▶ What to work on
When the line containing "μ 0.0 μ_B/atom" is reached, include it and end there; set down verbatim every line before it, starting at the top of the records.

▶ Source records
--- START ---

crystal  space group  case  functional  remark  result
Y-Zr-Pd-Al compound Y2ZrPd3Al3  Amm2  -  r2SCAN meta-GGA  -  bulk modulus K 112 GPa
YNi4B  P6/mmm  -  r2SCAN meta-GGA  -  shear modulus of elasticity 83 GPa; Young's modulus E 216 GPa
mercury zinc sulfide Hg2ZnS3  Cmc2_1  -  r2SCAN meta-GGA  -  electronic contribution to the dielectric constant from r2SCAN 7.66
antifluorite sodium monoxide  -  -  r2SCAN0  without LO-TO splitting  maximum zone-center phonon frequency (no LO-TO splitting) 309 1/cm
La3GeN  Pm-3m  -  r2SCAN, for the best-conducting or the mean polarisation  above a zero of ε1 at 1.48 eV that is too damped to count  ħω_p of the lowest plasmon (most conductive polarisation or polarisation average) 7.42 eV
strontium calcium oxide Sr5CaO6  C2/m  -  HSE06 hybrid DFT  -  calculated direct gap Eg^dir 4.95 eV; calculated band gap including spin-orbit coupling 4.82 eV
Ta4Nb2C5  C2/m  -  r2SCAN meta-GGA  -  atomic volume 12 Å3/atom
Bi3Se2S  P-3m1  -  r2SCAN+D4  -  net magnetic moment μ 0.0 μ_B/atom
barium gallium silicide Ba4Ga3Si  Amm2  spin-orbit: if heavy  phonons alone in r2SCAN, at 300 K  -  phonon contribution to the electrical resistivity at 300 K at the r2SCAN level, with any spin-orbit coupling (SOC) correction included 314.08 uOhm cm; electron MFP at 300 K (r²SCAN, incl. SOC correction if any) 1.4 nm
tin telluride Sn2Te3  R-3m  -  r2SCAN+rVV10  -  phonon mean free path at 50% cumulative lattice thermal conductivity at 300 K (BTE, r2SCAN) 15.4 nm; proportion of heat-carrying phonon scattering due to four-phonon interactions in an r2SCAN BTE calculation at 300 K 7.8 %
lithium rhodium hydride Li3RhH4  Cmcm  -  HSE06 hybrid DFT  -  calculated band gap 1.0 eV
ThZnAsN  P4/nmm  -  DD-r2SCANH with spin-orbit coupling  -  bandgap difference (lowest direct − fundamental, DD-r2SCANH) 0.00 eV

--- END ---

▶ Task solution
crystal  space group  case  functional  remark  result
Y-Zr-Pd-Al compound Y2ZrPd3Al3  Amm2  -  r2SCAN meta-GGA  -  bulk modulus K 112 GPa
YNi4B  P6/mmm  -  r2SCAN meta-GGA  -  shear modulus of elasticity 83 GPa; Young's modulus E 216 GPa
mercury zinc sulfide Hg2ZnS3  Cmc2_1  -  r2SCAN meta-GGA  -  electronic contribution to the dielectric constant from r2SCAN 7.66
antifluorite sodium monoxide  -  -  r2SCAN0  without LO-TO splitting  maximum zone-center phonon frequency (no LO-TO splitting) 309 1/cm
La3GeN  Pm-3m  -  r2SCAN, for the best-conducting or the mean polarisation  above a zero of ε1 at 1.48 eV that is too damped to count  ħω_p of the lowest plasmon (most conductive polarisation or polarisation average) 7.42 eV
strontium calcium oxide Sr5CaO6  C2/m  -  HSE06 hybrid DFT  -  calculated direct gap Eg^dir 4.95 eV; calculated band gap including spin-orbit coupling 4.82 eV
Ta4Nb2C5  C2/m  -  r2SCAN meta-GGA  -  atomic volume 12 Å3/atom
Bi3Se2S  P-3m1  -  r2SCAN+D4  -  net magnetic moment μ 0.0 μ_B/atom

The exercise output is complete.